[TASK INSTRUCTIONS] What number of lines in the material contain the word "remark"? Give that number alone.

[TASK DATA]
━━━━━━━━━━━━━━━━━━━━

Approximate values from a learned model for possibly hypothetical materials (not simulated directly):

With ML-HSE06 on a learned potential's paths, we obtain for vacancy-mediated Al self-diffusion in YBiAlTe3 in P-3m1 (ion charge: 1, path: the easiest) a migration energy of 1.1 eV.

Q: What does ML-r2SCAN+rVV10 give for C26H20Ni2O2S4 (P-1)?
A: The average electron effective mass is 6.5 m_e.

Q: What does ML-r2SCAN+rVV10 give for monolayer PtS2 on Ir(111)?
A: The work per unit area to rigidly separate the interface is 1.78 J/m².

Q: What does an ML model of the study of a defect (r2SCAN, against HSE06's band edges, with one trapped carrier's self-interaction removed) give for H_i in MgBi2O4 (P4/ncc) (remark: further charges may be stable)?
A: The energy of formation of the defect with the Fermi energy at the gap centre, in the growth limit that favours it is 0.20 eV.

Task: estimate the ML-r2SCAN with HSE06's shift result for amorphous (TiO2)0.513(Nb2O5)0.15(PbO)0.238(La2O3)0.1 (remark: a learned potential made the glass; this method failed a lab check).
Answer: estimated Eg (Tauc) 3.89 eV

Task: estimate the ML-DFT (r2SCAN) result for Y3Ge2H3N5 (P6322).
Answer: estimated band gap 0.28 eV

Q: What does ML-r2SCAN with HSE06's shift give for amorphous Si84Ta16 oxynitride with 59% N (remark: a learned potential made the glass; this method failed a lab check)?
A: The estimated Eg (Tauc) is 3.65 eV.

Task: estimate the ML-r2SCAN+rVV10 result for Mn3Ga9IrRu2 (P-1).
Answer: K0 128 GPa

Task: estimate the ML-DFT (r2SCAN) result for I in Co at 800 K.
Answer: ΔG_seg at grain boundaries -1.25 eV

Task: estimate the ML-r2SCAN+rVV10 result for Y4SePo5(1 1 0) surface (C2/m).
Answer: γ_surf 0.55 J/m²

Task: estimate the ML-r2SCAN+rVV10 result for a dilute Ca solute in Sb (R-3m).
Answer: heat of solution ΔH_sol from the pure element -1.09 eV

Q: What does ML-DFT (r2SCAN) give for Ti8In2As6Ru9Au2 (P-1)?
A: The K0 is 176 GPa.

Q: What does ML-DFT (r2SCAN) give for MgLi2Ge (F-43m) (temperature: 300)?
A: The isotope-pure κph at T = 300 K, averaged over directions (BTE, r2SCAN) is 3.5 W/(m·K).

━━━━━━━━━━━━━━━━━━━━

[RESPONSE BELOW] 3